* WHAT YOU HAVE TO DO: If a line in the records below contains the word "patch", copy it.

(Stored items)
*** Block opens ***

Calculated properties

## a-SiO2 with a surface OH coverage of 4.1 per nm², reaction O-H* + SnCl4 → O-SnCl3* + HCl, lateral cell area 1.45 nm², under 10 Pa of gas
transition-state theory on r²SCAN+rVV10 results
remark: not checked against measurements; one patch of a glass that a learned potential made; the slab has a lower form
Arrhenius activation energy for product desorption into the gas phase at 250 °C: 0.29 eV
log10 of the frequency factor for desorption of the gaseous product in s⁻¹ at 250 °C: 15.2
log10(k_des/s⁻¹) of the gaseous product at 250 °C: 12.5

## amorphous HfO2 with 6.7 OH per nm², reaction O-H* + SiMe(NMe2)3 → O-SiMe(NMe2)2* + HNMe2 (SiMe(NMe2)3 = tris(dimethylamino)(methyl)silane), 1.19 nm² cell, gas at 10 Pa
transition-state theory on optB88-vdW//r²SCAN+rVV10 results
remark: not checked against measurements; one patch of a glass that a learned potential made
Arrhenius activation energy for product desorption into the gas phase at 250 °C: 0.54 eV
log10(k_des/s⁻¹) of the gaseous product at 250 °C: 10.7

## amorphous Si3N4 film surface with NH2 and NH site densities of 4.3 and 4.3 nm⁻², respectively, reaction NH2* + PhCOOH → C7H5O2* + NH3 (PhCOOH = benzoic acid), lateral cell area 1.16 nm², under 10 Pa of gas
transition-state theory on ωB97M-V//r²SCAN+rVV10 results
remark: not checked against measurements; its edge-sharing tetrahedra may be unusually reactive; one patch of a glass that a learned potential made; the slab has a lower form
Arrhenius activation energy for product desorption into the gas phase at 250 °C: 0.20 eV
log10(k_des/s⁻¹) of the gaseous product at 250 °C: 13.0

*** Block closes ***

* TASK OUTPUT:
remark: not checked against measurements; one patch of a glass that a learned potential made; the slab has a lower form
remark: not checked against measurements; one patch of a glass that a learned potential made
remark: not checked against measurements; its edge-sharing tetrahedra may be unusually reactive; one patch of a glass that a learned potential made; the slab has a lower form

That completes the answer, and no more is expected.